TASK TO CARRY OUT:
Where the line containing "calculated bandgap: 5.0 eV" appears, start copying; continue through the last line below and copy nothing else.

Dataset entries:
Start of Block
First-principles data

compound & space group & case & theory & average outward displacement of the defect's nearest neighbors [angstrom] & largest displacement magnitude among host-lattice atoms [angstrom] \\
\hline
TaW$_4$S$_9$Te & R3m & neutral S vacancy (VS) (site 6 of 9), 45-atom cell & r2SCAN+rVV10 & 0.182 & 0.440 \\
Pt$_2$AgTe$_3$ & P$\bar{3}$m1 & neutral Te vacancy (VTe), 36-atom cell & r2SCAN & 0.017 & 0.178 \\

Computed values

## LiPrSb2 (P4/nmm, no. 129)
r²SCAN+rVV10 results
remark: 4f moments left out
magnetization M: 0.0 μB/atom

## Al3InMn4 (P4/mmm, no. 123)
DFT-r2SCAN results
density: 5.77 g/cm3
energy relative to the most stable decomposition products: 24 meV/atom
cohesive energy Ec: 3.49 eV/atom
density of states at the Fermi level: 0.35 per eV per atom

## CoSeO3·H2O (P-1, no. 2)
r²SCAN+U results
mean atomic volume: 13 Å³ per atom

## LiNbO6Sc2 (Pmn2_1, no. 31)
DFT-HSE06 results
calculated bandgap: 5.0 eV

## RbFe(SeO4)2 (P321)
r²SCAN+U results
remark: the magnetic order is undecided
maximum local moment m_max: 4.06 μB
Js: 0.30 T
energy of the lowest non-ferromagnetic order relative to the ferromagnetic state: 0.0 meV per magnetic atom

## CeF2O (Pnma, no. 62)
DFT-r2SCAN results
heat of formation: -3.9 eV/atom

## Ba2Mg4PtZn3 (P4mm)
DFT-r2SCAN results
heat of formation: -0.3 eV/atom

## C2NaO2V3 (P6_3/mmc, no. 194)
DFT-r2SCAN results
density: 5.04 g/cm3
energy relative to the most stable decomposition products: 86 meV/atom
cohesive energy Ec: 5.91 eV/atom
density of states at the Fermi level: 0.33 per eV per atom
End of Block
SOLVED EXERCISE:
calculated bandgap: 5.0 eV

## RbFe(SeO4)2 (P321)
r²SCAN+U results
remark: the magnetic order is undecided
maximum local moment m_max: 4.06 μB
Js: 0.30 T
energy of the lowest non-ferromagnetic order relative to the ferromagnetic state: 0.0 meV per magnetic atom

## CeF2O (Pnma, no. 62)
DFT-r2SCAN results
heat of formation: -3.9 eV/atom

## Ba2Mg4PtZn3 (P4mm)
DFT-r2SCAN results
heat of formation: -0.3 eV/atom

## C2NaO2V3 (P6_3/mmc, no. 194)
DFT-r2SCAN results
density: 5.04 g/cm3
energy relative to the most stable decomposition products: 86 meV/atom
cohesive energy Ec: 5.91 eV/atom
density of states at the Fermi level: 0.33 per eV per atom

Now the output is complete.